[What is being asked]: State the number of lines in the material below that hold "Fermi", and add nothing to it.

[Data for review]:
{"formula": "PtZnF4", "sg": "I-4", "xc": "vdW-DF3-opt1", "lowest zone-centre optic mode frequency (negative when imaginary) [cm-1]": 57.35}
{"formula": "LaMn2Al2C", "sg": "P4/mmm", "xc": "SCAN+rVV10", "density of states within about 0.4 eV of the Fermi energy [states/eV per atom]": 0.433, "spin polarisation near the Fermi level [%]": 22.49, "maximum atom-resolved spin moment [μ_B]": 2.999}
{"formula": "Zr3Se4Te2", "sg": "P-3m1", "xc": "rVV10", "remark": "without LO-TO splitting", "highest optical phonon frequency at Γ [cm-1]": 237}
{"formula": "B2 ruthenium aluminide", "sg": "Pm-3m", "xc": "vdW-DF-cx", "density of states within about 0.2 eV of the Fermi energy [states/eV per atom]": 0.804, "mean magnitude of the group velocity on the Fermi surface [10⁵ m/s]": 5.515}
{"formula": "Pd4PtAg4", "sg": "I4/mmm", "case": "-1% uniaxial strain along [001]", "xc": "DFT-PBEsol", "density of states within about 0.2 eV of the Fermi energy [states/eV per atom]": 0.520, "elastic strain energy [meV atom⁻¹]": 0.338, "uniaxial tensile stress (negative in compression) [GPa]": -0.743}
{"formula": "Ta2CB", "sg": "P-3m1", "xc": "SevenNet-l3i5 (machine-learned potential)", "bulk modulus K [GPa]": 233}
{"formula": "Zr3S2Se4", "sg": "R3", "case": "under 1.5 GPa", "xc": "rVV10", "atomic volume [Å3/atom]": 24.1}
{"formula": "Na2MgC2O6", "sg": "R-3m", "xc": "DFT (r2SCAN)", "formation energy from the elements [eV/atom]": -2.06}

W2MoTe6 in P3m1 by r²SCAN+rVV10 -> mean Bader charge on tungsten atoms 0.73 e, mean Bader charge on molybdenum atoms 0.68 e, mean Bader charge on tellurium atoms -0.36 e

[Response box]: 3